_PROBLEM STATEMENT_:
Examine each line of the data. Copy the line if it includes the word "does".

ENTRIES SHOWN below:

Task: estimate the ML-r2SCAN+rVV10 result for the (118) surface of Bi3O2S3 [I4/mmm] (from the bulk band edges).
Answer: valence band maximum below the vacuum level 4.56 eV

Task: estimate the ML-r2SCAN with hybrid band edges result for amorphous Ca0.6Al0.4O1.2 on InGaAs2 (remark: a learned potential made the glass; this method failed a lab check).
Answer: electron barrier height 2.72 eV

Q: What does ML-r2SCAN+U give for Sc8CO7 [Fm-3m]?
A: The bulk modulus K is 182 GPa.

Q: What does ML-r2SCAN, quasi-harmonic to first order give for Sn3Co14Fe2Y3 [Cmcm]?
A: The r2SCAN-calculated average linear thermal expansivity at T = 300 K is 12.2 10⁻⁶/K.

Task: estimate the ML-r2SCAN+rVV10 result for the spinel-type ZnGa2O4(001)/Bi(0001) interface (remark: this method failed a lab check).
Answer: ideal work of separation 0.49 J/m²

Q: What does ML-DFT-LDA give for the (001) surface of RhZn [P4/nmm]?
A: The work function Φ is 4.03 eV.

Task: estimate the ML-HSE result for the (001) facet of TiSrO3 [P21/m] (from the bulk band edges).
Answer: valence band maximum below the vacuum level 6.80 eV

Task: estimate the ML-r2SCAN+rVV10 result for the (101) facet of LaGeTe3 [Pm].
Answer: valence band maximum below the vacuum level 5.01 eV

Task: estimate the ML-r2SCAN+rVV10 with HSE06 band edges result for Ni on Te's site in MgNiTe2 [P-4m2] (in the growth that favours it most) (remark: further charges may be stable).
Answer: defect formation energy at mid-gap 2.62 eV

Task: estimate the ML-r²SCAN result for IrO2 on AlGaN2(0001).
Answer: areal energy density of the interface -2.62 J/m²

Q: What does ML-r²SCAN give for lanthanum in silver at 700 K?
A: The free energy of grain boundary segregation is -0.91 eV.

Q: What does ML-r2SCAN with HSE06 band edges give for a Si_i center in Si [Fd-3m] (under the most favorable growth conditions for the defect) (remark: further charges may be stable)?
A: The defect formation energy at mid-gap is 3.76 eV.

Task: estimate the ML-r²SCAN result for amorphous Te89Ti11 oxide (remark: a learned potential made the glass).
Answer: ΔE_form -1.56 eV atom⁻¹

Q: What does ML-r2SCAN+U give for KLiMn(CO3)(PO4) [P21]?
A: The ΔEf is -2.21 eV atom⁻¹.

Q: What does ML-r2SCAN+rVV10 give for BiCe3K4Se8 [Pca21] (temperature: 300)?
A: The average lattice thermal conductivity κL at 300 K without isotope scattering (Boltzmann transport equation, r2SCAN) is 1.19 W/(m·K).

Q: What does ML-r²SCAN give for melt-quenched amorphous (In2O3)0.29(SiO2)0.503(SnO2)0.206 (remark: a learned potential made the glass)?
A: The ε(0) is 10.5.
According to ML-r²SCAN+rVV10, amorphous Si<sub>0.63</sub>B<sub>0.22</sub>Ge<sub>0.08</sub>Ti<sub>0.07</sub>O<sub>1.89</sub> (remark: a learned potential made the glass) has an energy of formation ΔE<sub>f</sub> of -2.80 eV/atom.
At the ML-r²SCAN+rVV10 level, amorphous Al<sub>0.59</sub>Si<sub>0.41</sub>O<sub>x</sub>N<sub>y</sub> (N/(N+O) = 0.76) (remark: a learned potential made the glass) shows an energy of formation ΔE<sub>f</sub> of -1.66 eV/atom.
At the ML-r²SCAN+rVV10 level, amorphous Hf<sub>0.45</sub>Ti<sub>0.41</sub>Si<sub>0.14</sub>O<sub>2</sub> (remark: a learned potential made the glass) shows an energy of formation ΔE<sub>f</sub> of -3.44 eV/atom.
According to ML-r²SCAN+rVV10, amorphous Nb<sub>0.8</sub>La<sub>0.13</sub>Si<sub>0.07</sub>O<sub>2.335</sub> (remark: a learned potential made the glass) has an energy of formation ΔE<sub>f</sub> of -2.98 eV/atom.
At the ML-DFT (r2SCAN) level, Al<sub>21</sub>Ni<sub>17</sub>Ta<sub>62</sub> glass (remark: a learned potential made the glass) shows an energy of formation ΔE<sub>f</sub> of -0.07 eV/atom.
According to ML-r²SCAN+rVV10, amorphous As<sub>6</sub>In<sub>9</sub>Se<sub>22</sub>Te<sub>63</sub> (remark: a learned potential made the glass) has an energy of formation ΔE<sub>f</sub> of -0.03 eV/atom.
According to ML-r²SCAN+rVV10, amorphous Ga<sub>27</sub>Ge<sub>32</sub>S<sub>41</sub> (remark: a learned potential made the glass) has an energy of formation ΔE<sub>f</sub> of -0.33 eV/atom.
According to ML-r²SCAN+rVV10, amorphous B78H22 at 2.191 g/cm³ (remark: a learned potential made the glass) has an energy of formation ΔE<sub>f</sub> of 0.16 eV/atom.
At the ML-r²SCAN+rVV10 level, amorphous Sb<sub>16</sub>Te<sub>26</sub>Ti<sub>58</sub> (remark: a learned potential made the glass) shows an energy of formation ΔE<sub>f</sub> of -0.43 eV/atom.
According to ML-r²SCAN+rVV10, amorphous In<sub>0.62</sub>Sn<sub>0.27</sub>Sc<sub>0.11</sub>O<sub>1.635</sub> (remark: a learned potential made the glass) has an energy of formation ΔE<sub>f</sub> of -1.98 eV/atom.
According to ML-r²SCAN+rVV10, amorphous As<sub>26</sub>Ge<sub>20</sub>Se<sub>17</sub>Te<sub>37</sub> (remark: a learned potential made the glass) has an energy of formation ΔE<sub>f</sub> of 0.03 eV/atom.
According to ML-r²SCAN+rVV10, amorphous K<sub>0.7</sub>Ti<sub>0.3</sub>O<sub>0.95</sub> (remark: a learned potential made the glass) has an energy of formation ΔE<sub>f</sub> of -2.52 eV/atom.
According to ML-r²SCAN+rVV10, amorphous Ta55Mo45 oxide (remark: a learned potential made the glass) has an energy of formation ΔE<sub>f</sub> of -2.69 eV/atom.
At the ML-r²SCAN+rVV10 level, amorphous Hf<sub>0.56</sub>Sr<sub>0.34</sub>La<sub>0.1</sub>O<sub>1.61</sub> (remark: a learned potential made the glass) shows an energy of formation ΔE<sub>f</sub> of -3.61 eV/atom.
According to ML-r²SCAN+rVV10, amorphous Al<sub>0.84</sub>Mg<sub>0.11</sub>Nb<sub>0.05</sub>O<sub>1.495</sub> (remark: a learned potential made the glass) has an energy of formation ΔE<sub>f</sub> of -3.18 eV/atom.
At the ML-r²SCAN+rVV10 level, amorphous B<sub>25</sub>C<sub>62</sub>N<sub>13</sub> (ρ = 2.342 g/cm³) (remark: a learned potential made the glass) shows an energy of formation ΔE<sub>f</sub> of 0.17 eV/atom.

{"compound": "Rh12TaSc3", "space_group": "P4/mmm, tetragonal", "method": "ML-r2SCAN, quasi-harmonic to first order", "αV/3 at 300 K (r2SCAN) [ppm/°C]": 9.1}
{"compound": "Ru4Ni4CaSr2", "space_group": "C2/m, monoclinic", "method": "ML-r2SCAN, quasi-harmonic to first order", "αV/3 at 300 K (r2SCAN) [ppm/°C]": 10.1}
| Formula | Space group | System | Theory | Remark | Result |
|---|---|---|---|---|---|
| fcc Al(111)/tetragonal BaHI(001) interface | - | - | ML-r²SCAN+rVV10 | this method failed a lab check | work per unit area to separate the interface into two free surfaces 0.3 J m-2 |
| Zn2S3 | Pmn21 | temperature: 300 | ML-r²SCAN+rVV10 | - | average lattice thermal conductivity κ_L at 300 K without isotope scattering (Boltzmann transport equation, r2SCAN) 10 W/m·K |
| Cs2K4RbTl7Cl22 | C2/m | - | ML-r²SCAN+rVV10 | - | estimated band gap E_g 1.4 eV |
| a-(ZnO)0.377(HfO2)0.366(SrO)0.209(La2O3)0.047 | - | - | ML-r2SCAN | a learned potential made the glass | dielectric constant κ (static) 17 |
| CsTlHgBr4 | P21/m | (001) surface | ML-r²SCAN+rVV10 | - | ionization potential (IP) 6.1 eV |
| Mn2RhAl | I4/mmm | - | ML-r2SCAN | - | estimated band gap E_g 0.0 eV |
| V5MoSb2 | P-4m2 | (112) surface | ML-r2SCAN | - | surface energy per unit area 2.2 J m-2 |
| LaScZn2Ga2O8 | R3m | O monovacancy (V_O), at the chemical potential limit most favorable to the defect | ML-r²SCAN with HSE06 band edges | further charges may be stable | formation energy ΔE_f with the Fermi level at the center of the bandgap -0.1 eV |
| Sr4As2Te | I-42d | - | ML-r²SCAN+rVV10 | - | electron band mass 0.8 mₑ |
| AlHfNbO6 | P42nm | - | ML-r2SCAN | - | effective mass of holes 1.9 mₑ |
| ZrFe2 | Fd-3m | Fe and Zr on each other's sites, charge: 0 | ML-r2SCAN | - | energy cost of swapping two nearby atoms 2.0 eV |
| HfCu3 | P63/mmc | (0001) surface | an ML model of the study of adsorption in HSE06+D4 (starting from r²SCAN's structures) | - | ΔE_ads(CO) at the HSE06-D4 level -1.9 eV |
| Ba3SrBe3B4O13 | P1 | (11-1) surface, from the bulk band edges | ML-r2SCAN | - | ionization potential (IP) 5.6 eV |
| Zn2SnSiAs4 | I-4 | - | ML-r²SCAN, quasi-harmonic to first order | - | α_V/3 at 300 K (r2SCAN) 7 ppm/K |
| InNbBO3N | Pbcm | - | ML-r2SCAN | - | formation energy per atom -2.0 eV atom⁻¹ |
| Ra2TiO4 | I4/mmm | - | ML-r2SCAN | - | average lattice thermal conductivity κ_L at 300 K without isotope scattering (Boltzmann transport equation, r2SCAN) 4 W/m·K |
| AcTcCl | P4/nmm | - | ML-rev-vdW-DF2 | - | estimated band gap E_g 0.0 eV |
| BiAlxSc1−xO3 (x = 0.25)/KNbxSb1−xO3 (x = 0.5) heterostructure, strained to SrZr0.25Ti0.75O3 (001) | - | - | an ML model of a dielectric-dependent hybrid + SOC | this method failed a lab check | valence band step from KNb0.5Sb0.5O3 to BiAl0.25Sc0.75O3 1.2 eV |
| AlSb/In0.8125Ga0.1875As0.5Sb0.5 heterostructure, strained to In0.25Al0.75As (001) | - | - | ML-HSE06 + SOC | this method failed a lab check | conduction band step from AlSb to In0.8125Ga0.1875As0.5Sb0.5 -0.5 eV |
| Fe2PdSn | Fm-3m | (210) surface | ML-r²SCAN+rVV10 | - | work function 4.4 eV |
| UTiO5 | C2/c | - | ML-r2SCAN | - | estimated band gap E_g 2.1 eV |
| hexagonal ScAl3C3(10-10)/hexagonal CuS(0001) interface | - | - | ML-r²SCAN+rVV10 | this method failed a lab check | work per unit area to separate the interface into two free surfaces 1.7 J m-2 |
| Sc6TeSe3S2 | C2/m | - | ML-HSE06 | - | estimated band gap E_g 0.0 eV |
| RbCu2S3 | C2/m | (001) surface | ML-r2SCAN | - | surface energy per unit area 0.2 J m-2 |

Output of a DFT surrogate for real and hypothetical materials.

β-Ga0.75Al1.25O3–β-In0.5Al0.5GaO3 heterointerface, (010) orientation, at the in-plane lattice constant of β-Al0.5Ga1.5O3 by an ML model of a dielectric-dependent hybrid + spin-orbit coupling (remark: this method failed a lab check) → CBM of the second layer relative to the first layer -1.51 eV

ML estimates for materials that may not exist (not simulated directly).

Compound; Method; Remark; Static relative permittivity εr
a-Sb34Ge19Se47; ML-DFT-r2SCAN; a learned potential made the glass; 24.2
amorphous Ti51Ge49 oxide; ML-DFT-r2SCAN; a learned potential made the glass; 13.2
a-Ta49N51 (2.742 g/cc); ML-DFT-r2SCAN; a learned potential made the glass; 14.8
amorphous 62.1Al2O3–27.6HfO2–10.3B2O3 (mol%); ML-DFT-r2SCAN; a learned potential made the glass; 9.6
Ce(111) on Ca-ended CaSnO3(010) (orthorhombic perovskite structure) | ML-r2SCAN+rVV10 (remark: this method failed a lab check) | reversible work per unit area to separate the interface into two free surfaces: 1.53 J/m2
Ag(001) bonded to LiNbO3(11−20) | ML-r2SCAN+rVV10 (remark: this method failed a lab check) | reversible work per unit area to separate the interface into two free surfaces: 0.65 J/m2
Ti(0001) on Ta2C(01−12) (anti-CdI2 structure) | ML-r2SCAN+rVV10 (remark: this method failed a lab check) | reversible work per unit area to separate the interface into two free surfaces: 4.46 J/m2
Ag(111) bonded to Si-terminated La2SiO5(010) | ML-r2SCAN+rVV10 (remark: this method failed a lab check) | reversible work per unit area to separate the interface into two free surfaces: 0.64 J/m2
Hf(0001) bonded to Ti-terminated Ti2SnC(0001) | ML-r2SCAN+rVV10 (remark: this method failed a lab check) | reversible work per unit area to separate the interface into two free surfaces: 4.16 J/m2
K(110) bonded to β-gallia-structured Ga2O3(010) | ML-r2SCAN+rVV10 (remark: this method failed a lab check) | reversible work per unit area to separate the interface into two free surfaces: 1.26 J/m2
Ni(001) on WO2(100) (tugarinovite structure) | ML-r2SCAN+rVV10 (remark: this method failed a lab check) | reversible work per unit area to separate the interface into two free surfaces: 2.39 J/m2
Ni(111) bonded to CoSi(110) | ML-r2SCAN+rVV10 (remark: this method failed a lab check) | reversible work per unit area to separate the interface into two free surfaces: 3.91 J/m2
Rh(001) bonded to HfC(001) | ML-r2SCAN+rVV10 (remark: this method failed a lab check) | reversible work per unit area to separate the interface into two free surfaces: 3.80 J/m2
Sb(0001) bonded to O-terminated PdCoO2(0001) | ML-r2SCAN+rVV10 (remark: this method failed a lab check) | reversible work per unit area to separate the interface into two free surfaces: 1.52 J/m2
Re(0001) bonded to HfGeO4(112) | ML-r2SCAN+rVV10 (remark: this method failed a lab check) | reversible work per unit area to separate the interface into two free surfaces: 2.17 J/m2
Pt(111) bonded to brookite-structured TiO2(110) | ML-r2SCAN+rVV10 (remark: this method failed a lab check) | reversible work per unit area to separate the interface into two free surfaces: 0.87 J/m2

End of ENTRIES SHOWN.

_OUTPUT_:
Q: What does ML-r2SCAN+U give for Sc8CO7 [Fm-3m]?
Q: What does ML-r2SCAN, quasi-harmonic to first order give for Sn3Co14Fe2Y3 [Cmcm]?
Q: What does ML-DFT-LDA give for the (001) surface of RhZn [P4/nmm]?
Q: What does ML-r²SCAN give for lanthanum in silver at 700 K?
Q: What does ML-r2SCAN with HSE06 band edges give for a Si_i center in Si [Fd-3m] (under the most favorable growth conditions for the defect) (remark: further charges may be stable)?
Q: What does ML-r2SCAN+U give for KLiMn(CO3)(PO4) [P21]?
Q: What does ML-r2SCAN+rVV10 give for BiCe3K4Se8 [Pca21] (temperature: 300)?
Q: What does ML-r²SCAN give for melt-quenched amorphous (In2O3)0.29(SiO2)0.503(SnO2)0.206 (remark: a learned potential made the glass)?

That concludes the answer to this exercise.